**WORK TASK:**
The full listing is to be written out again, unchanged.

**DATA BLOCK:**
# Surrogate-model predictions for known or invented materials

According to ML-r²SCAN+rVV10 with HSE06 band edges, an oxygen substitutional on sulfur (O_S) in barium hexathiohypodiphosphate (P21/c, #14) (remark: further charges may be stable) has a charge-state transition level (1−/0) referenced to the VBM of 3.80 eV.

At the ML-HSE level, a fluorine substitutional on oxygen (F_O) in tricadmium silicate (P4/nmm, #129) (remark: further charges may be stable) shows a charge-state transition level (1−/0) referenced to the VBM of 2.98 eV.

**SOLUTION FOR THIS PROBLEM:**
# Surrogate-model predictions for known or invented materials

According to ML-r²SCAN+rVV10 with HSE06 band edges, an oxygen substitutional on sulfur (O_S) in barium hexathiohypodiphosphate (P21/c, #14) (remark: further charges may be stable) has a charge-state transition level (1−/0) referenced to the VBM of 3.80 eV.

At the ML-HSE level, a fluorine substitutional on oxygen (F_O) in tricadmium silicate (P4/nmm, #129) (remark: further charges may be stable) shows a charge-state transition level (1−/0) referenced to the VBM of 2.98 eV.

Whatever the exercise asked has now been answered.